YOUR TASK: Give back only the lines in the records below from the one with "C6H4Br2O2Te, Pc, -, HSE06+D3, -, volume" to the one with "SrCd5Se6, C2/m, -, vdW-DF2, doubtful: it", both inclusive, word for word.

*** Opening of SUPPLIED INFORMATION ***

Simulation summary

crystal, space group, case, method, remark, result, experiment
BeTe, P-3m1, -, HSE06+D3, -, calculated bandgap 2.6 eV, BeTe (F-43m): band gap 2.8 eV
trigonal lithium hexafluorozirconate, -, -, PET-OMAD-S (machine-learned potential), -, "c44 44.74 GPa; Poisson's ratio (Hill) 0.242; polycrystalline P-wave velocity 5.404 km/s; speed of sound (shear waves, polycrystal) 3.154 km/s; Debye temperature from elastic wave velocities 467.7 K", -
Zr2PtS6, P-31m, -1% biaxial strain in the (0001) plane, DFT (LDA), -, ΔE vs. the undeformed cell 1.749 meV per atom; direction-averaged in-plane stress σip (positive for tension) -1.309 GPa, -
V3Te4, R-3, -, DFT (PBEsol), -, lowest ω_opt(Γ) (< 0 if imaginary) 20.01 cm^-1, -
W2ZrS2Se4, P3m1, -, DFT (r2SCAN), doubtful: it includes the strain energy of another functional's geometry, formation energy from the elements -0.8 eV per atom, -
PuIr2Si2, P4/nmm, "+2.25% strain along [110], no Poisson relaxation", DFT (r2SCAN), not the ground state, magnetic moment 1.0 μB/atom, -
TiMo2, Fd-3m, at the lattice parameters of ZrMo2, DFT (r2SCAN), -, mean density of states in a window of roughly ±0.2 eV centred on EF 0.555 states/eV per atom, -
BaHgGe, P63/mmc, -, SevenNet-0 (machine-learned potential), -, formation energy from the elements -0.6 eV per atom, -
MnFe11Pt2Pd2, Amm2, -, DFT (PBEsol), -, magnetic moment 2.1 μB/atom, -
TiIrO3, R-3m, -, DFT (PBEsol), -, density ρ 8.721 g cm⁻³; average nearest-neighbor distance ⟨dNN⟩ 2.043 angstrom; unit-cell parameter a 4.776 angstrom; ⟨d⟩ from the Ir site to its 6 NNs 1.957 angstrom, -
LaZrNO2, Imma, -, MACE-MPA-0+D3(BJ) (machine-learned potential), -, lowest ω_opt(Γ) (< 0 if imaginary) -43.35 cm^-1, -
BaAu2AlSn, P4/nmm, under 0.5 GPa, DFT (r2SCAN), -, mean density of states in a window of roughly ±0.2 eV centred on EF 0.506 states/eV per atom, -
ZrNbC2, P-3m1, -, hybrid DFT (HSE06), -, "c33 541.0 GPa; c44 229.1 GPa; Poisson's ratio (Hill) 0.197; polycrystalline P-wave velocity 8.851 km/s; speed of sound (shear waves, polycrystal) 5.440 km/s; Debye temperature from elastic wave velocities 782.7 K", -
ScInS3, Cmc21, -, DFT (LDA), -, calculated bandgap 1.4 eV, -
C2N2Se2, P212121, -, HSE06+D3(BJ), -, calculated bandgap 3.3 eV, -
Ga4NP2As, Cm, +1.5% uniaxial strain parallel to [001], DFT (r2SCAN), -, maximum first-shell bond length around nitrogen 2.139 angstrom; ⟨ε⊥⟩ -0.341 %, -
Sn5S2Se2Te, R3m, (10-10) plane strained biaxially by +0.8%, DFT (PBEsol), -, ΔE vs. the undeformed cell 0.859 meV per atom; direction-averaged in-plane stress σip (positive for tension) 0.677 GPa, -
C6H4Br2O2Te, Pc, -, HSE06+D3, -, volume per atom 15 Å³/atom, -
TaTiNb5Pd, Immm, -1.2% uniaxial strain parallel to [100], BEEF-vdW, -, mean density of states in a window of roughly ±0.2 eV centred on EF 1.356 states/eV per atom; ΔE vs. the undeformed cell 0.912 meV per atom; σ_uniaxial (tensile > 0) -1.507 GPa, -
6H-zinc sulfide, -, +3% uniaxial strain parallel to [11-20], hybrid DFT (HSE06), -, calculated smallest direct gap 3.214 eV; hole effective mass (harmonic mean over directions) 0.441 m_e; ΔE vs. the undeformed cell 4.460 meV per atom; σ_uniaxial (tensile > 0) 2.572 GPa, "unstrained ZnS (6H, P63mc): band gap 3.84 eV; unstrained ZnS (phase not stated): hole mass 0.58 m_e (300 K, zincblende and wurtzite not distinguished)"
Sr2TaO4, I4/mmm, "+3% strain along [100], no Poisson relaxation", DFT (r2SCAN), -, mean density of states in a window of roughly ±0.2 eV centred on EF 0.359 states/eV per atom; ΔE vs. the undeformed cell 10.80 meV per atom; σ_uniaxial (tensile > 0) 7.747 GPa, -
In2BSbAs2, Imm2, -0.5% uniaxial strain parallel to [100], mBEEF, -, mean density of states in a window of roughly ±0.2 eV centred on EF 0.100 states/eV per atom, -
Co3Ga2SnGe, C2/c, FM ordering, DFT (PBEsol), -, magnetic moment 0.1 μB/atom, -
FeIr2, P-3m1, parallel spins, PBEsol+SOC, -, magnetic moment 0.8 μB/atom, -
FeCl2F6, R-3, under 6 GPa, r²SCAN+D3(BJ), -, volume per atom 12 Å³/atom, -
SrTa2Sb2O11, Cm, -, rSCAN, doubtful: it includes the strain energy of another functional's geometry, formation energy from the elements -2.4 eV per atom, -
SrCd5Se6, C2/m, -, vdW-DF2, doubtful: it includes the strain energy of another functional's geometry, formation energy from the elements -0.8 eV per atom, -
FrCsAu6Se4, C2/m, "+2.4% biaxial strain in the (010) plane, other dimensions held", hybrid DFT (HSE06), -, calculated smallest direct gap 3.101 eV; ΔE vs. the undeformed cell 1.890 meV per atom; direction-averaged in-plane stress σip (positive for tension) 0.328 GPa, -
TaW2Co, Fm-3m, -, PET-OMat-S (machine-learned potential), not the ground state, "polycrystalline P-wave velocity 4.451 km/s; speed of sound (shear waves, polycrystal) 2.173 km/s; Debye temperature from elastic wave velocities 292.3 K", -
Co3NiCu2, P4mm, +1% biaxial strain in the (001) plane, DFT (PBEsol), -, strain component in the direction normal to (001) -1.286 %, -
NbWRh6, P-3m1, -, DFT (PBEsol), -, volume per atom 14 Å³/atom, -
Sr2NdRuO6, Fm-3m, -, SevenNet-l3i5 (machine-learned potential), -, volume per atom 15 Å³/atom, -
DFT results

At the transition-state theory on ωB97M-V//r2SCAN+rVV10 level, the reaction O-H* + Ru(tmm)(CO)3 → O-Ru(CO)3(tmm·H)* (Ru(tmm)(CO)3 = tricarbonyl(trimethylenemethane)ruthenium) at a full inhibitor layer of butylphosphonic acid (bound by BuPO3H2 + OH* → PC4H10O3* + H2O; 0.7 per nm²) on methyl-terminated amorphous SiO₂ with residual OH (2.8 Si-CH₃ and 1.4 OH per nm²), a model of SiOCH (cell footprint 1.45 nm², gas pressure set to 10 Pa) (remark: not checked against measurements; one patch of a glass that a learned potential made; the slab may have a lower form; with estimated vibrations) shows an Arrhenius activation energy referenced to the adsorbed state at 250 °C of 1.71 eV, a log10 of the forward rate constant from the adsorbed state (s⁻¹) at 250 °C of -3.4, a log10 of the rate constant of the reverse reaction in s⁻¹ at 250 °C of 1.1 and a log10 of forward reaction events per site per second at 250 °C, disregarding the reverse reaction of -11.6.
According to transition-state theory on optB88-vdW//r2SCAN+rVV10, the reaction HfCp(NMe2)3 → C11H22HfN3* + H* (by C-H scission; HfCp(NMe2)3 = (cyclopentadienyl)tris(dimethylamido)hafnium) at a full inhibitor layer of acetic acid (bound by AcOH → C2H3O2* + ½ H2; 7.6 per nm²) on bare Ru(0001) (1.57 nm² cell, gas at 10 Pa) (remark: not checked against measurements; from a constrained structure, not a true saddle; the inhibitors move aside, over an unknown barrier; with estimated vibrations) has an Arrhenius activation energy referenced to the adsorbed state at 250 °C of 4.57 eV, a log10 of the forward rate constant from the adsorbed state (s⁻¹) at 250 °C of -35.7 and a log10 of the reactive sticking probability at 250 °C of -48.4.
At the transition-state theory on rev-vdW-DF2//r2SCAN+rVV10 level, the reaction N-H* + IiPr → N* and (IiPr·H)* (IiPr = 1,3-diisopropylimidazol-2-ylidene) on amorphous Si₃N₄ with 4.3×10¹⁴ cm⁻² NH₂ and 4.3×10¹⁴ cm⁻² NH (cell footprint 2.33 nm², gas pressure set to 10 Pa) (remark: this method missed its lab check on sticking probabilities; its edge-sharing tetrahedra may be unusually reactive; one patch of a glass that a learned potential made; the slab has a lower form) shows an Arrhenius activation energy referenced to the adsorbed state at 250 °C of 0.40 eV, a log10 of the forward rate constant from the adsorbed state (s⁻¹) at 250 °C of 8.5, a log10 of the rate constant of the reverse reaction in s⁻¹ at 250 °C of 12.0 and a log10 of forward reaction events per site per second at 250 °C, disregarding the reverse reaction of 3.8.
According to transition-state theory on HSE06-D3(BJ)//r2SCAN+rVV10, the reaction O-[C3H9Si]* + HfCpCl3 → O-Hf(C5H5)Cl2* + [C3H9Si]Cl (HfCpCl3 = trichloro(cyclopentadienyl)hafnium) at a full inhibitor layer of (dimethylamino)trimethylsilane (bound by SiMe3(NMe2) + H* → SiC3H9* + C2H7N; 2.5 per nm²) on amorphous HfO₂ surface with an OH density of 6.7 nm⁻² (cell footprint 1.19 nm², gas pressure set to 10 Pa) (remark: not checked against measurements; from a constrained structure, not a true saddle; one patch of a glass that a learned potential made; the products lie above the transition state; with estimated vibrations) has an Arrhenius activation energy referenced to the adsorbed state at 250 °C of 0.60 eV, a log10 of the forward rate constant from the adsorbed state (s⁻¹) at 250 °C of 6.2 and a log10 of the reactive sticking probability at 250 °C of -3.8.
At the transition-state theory on optB88-vdW//r2SCAN+rVV10 level, the reaction [C6H5O]* + MoCl5 → Cl* + [C6H5O]MoCl4 at a full inhibitor layer of phenol (bound by phenol + OH* → C6H5O* + H2O; 3.6 per nm²) on amorphous Al₂O₃ surface with an OH density of 7.2 nm⁻² (cell footprint 1.11 nm², gas pressure set to 10 Pa) (remark: not checked against measurements; from a constrained structure, not a true saddle; one patch of a glass that a learned potential made; the constraint may raise the top; the products lie above the transition state; the slab has a lower form; with estimated vibrations) shows an Arrhenius activation energy referenced to the adsorbed state at 400 °C of 0.89 eV, a log10 of the forward rate constant from the adsorbed state (s⁻¹) at 400 °C of 3.6 and a log10 of the reactive sticking probability at 400 °C of -7.6.
According to transition-state theory on rev-vdW-DF2//r2SCAN+rVV10, the reaction [C4H9S]* + Hf(NMe2)4 → NMe2* + [C4H9S]Hf(NMe2)3 (Hf(NMe2)4 = tetrakis(dimethylamido)hafnium) at a full inhibitor layer of butanethiol (bound by BuSH → C4H9S* + ½ H2; 5.6 per nm²), less one molecule per cell, on pristine (100) surface of TiN (cell footprint 1.78 nm², gas pressure set to 10 Pa) (remark: not checked against measurements; from a constrained structure, not a true saddle; its electronic state is in doubt; the reference layer relaxed to a lower form; with estimated vibrations) has an Arrhenius activation energy referenced to the adsorbed state at 250 °C of 3.55 eV and a log10 of the forward rate constant from the adsorbed state (s⁻¹) at 250 °C of -26.4.
According to transition-state theory on rev-vdW-DF2//r2SCAN+rVV10, the reaction Mo(CO)6 → Mo(CO)5* + CO* at a full inhibitor layer of acetylacetone (enol) (bound by Hacac → C5H7O2* + ½ H2; 2.7 per nm²), less one molecule per cell, on bare tungsten(110) (cell footprint 1.48 nm², gas pressure set to 10 Pa) (remark: not checked against measurements; with estimated vibrations) has an Arrhenius activation energy referenced to the adsorbed state at 250 °C of 0.54 eV, a log10 of the forward rate constant from the adsorbed state (s⁻¹) at 250 °C of 7.9, a log10 of the rate constant of the reverse reaction in s⁻¹ at 250 °C of 12.6 and a log10 of forward reaction events per site per second at 250 °C, disregarding the reverse reaction of 4.2.
According to transition-state theory on optB88-vdW//r2SCAN+rVV10, the reaction aniline → NHPh* + H* (by N-H scission) on bare copper(100) (cell footprint 1.01 nm², gas pressure set to 10 Pa) (remark: r2SCAN+rVV10 missed its lab check on sticking probabilities) has an Arrhenius activation energy referenced to the adsorbed state at 250 °C of 1.01 eV, a log10 of the forward rate constant from the adsorbed state (s⁻¹) at 250 °C of 3.2, a log10 of the rate constant of the reverse reaction in s⁻¹ at 250 °C of 5.2 and a log10 of the reactive sticking probability at 250 °C of -6.3.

*** Close of SUPPLIED INFORMATION ***

REPLY:
C6H4Br2O2Te, Pc, -, HSE06+D3, -, volume per atom 15 Å³/atom, -
TaTiNb5Pd, Immm, -1.2% uniaxial strain parallel to [100], BEEF-vdW, -, mean density of states in a window of roughly ±0.2 eV centred on EF 1.356 states/eV per atom; ΔE vs. the undeformed cell 0.912 meV per atom; σ_uniaxial (tensile > 0) -1.507 GPa, -
6H-zinc sulfide, -, +3% uniaxial strain parallel to [11-20], hybrid DFT (HSE06), -, calculated smallest direct gap 3.214 eV; hole effective mass (harmonic mean over directions) 0.441 m_e; ΔE vs. the undeformed cell 4.460 meV per atom; σ_uniaxial (tensile > 0) 2.572 GPa, "unstrained ZnS (6H, P63mc): band gap 3.84 eV; unstrained ZnS (phase not stated): hole mass 0.58 m_e (300 K, zincblende and wurtzite not distinguished)"
Sr2TaO4, I4/mmm, "+3% strain along [100], no Poisson relaxation", DFT (r2SCAN), -, mean density of states in a window of roughly ±0.2 eV centred on EF 0.359 states/eV per atom; ΔE vs. the undeformed cell 10.80 meV per atom; σ_uniaxial (tensile > 0) 7.747 GPa, -
In2BSbAs2, Imm2, -0.5% uniaxial strain parallel to [100], mBEEF, -, mean density of states in a window of roughly ±0.2 eV centred on EF 0.100 states/eV per atom, -
Co3Ga2SnGe, C2/c, FM ordering, DFT (PBEsol), -, magnetic moment 0.1 μB/atom, -
FeIr2, P-3m1, parallel spins, PBEsol+SOC, -, magnetic moment 0.8 μB/atom, -
FeCl2F6, R-3, under 6 GPa, r²SCAN+D3(BJ), -, volume per atom 12 Å³/atom, -
SrTa2Sb2O11, Cm, -, rSCAN, doubtful: it includes the strain energy of another functional's geometry, formation energy from the elements -2.4 eV per atom, -
SrCd5Se6, C2/m, -, vdW-DF2, doubtful: it includes the strain energy of another functional's geometry, formation energy from the elements -0.8 eV per atom, -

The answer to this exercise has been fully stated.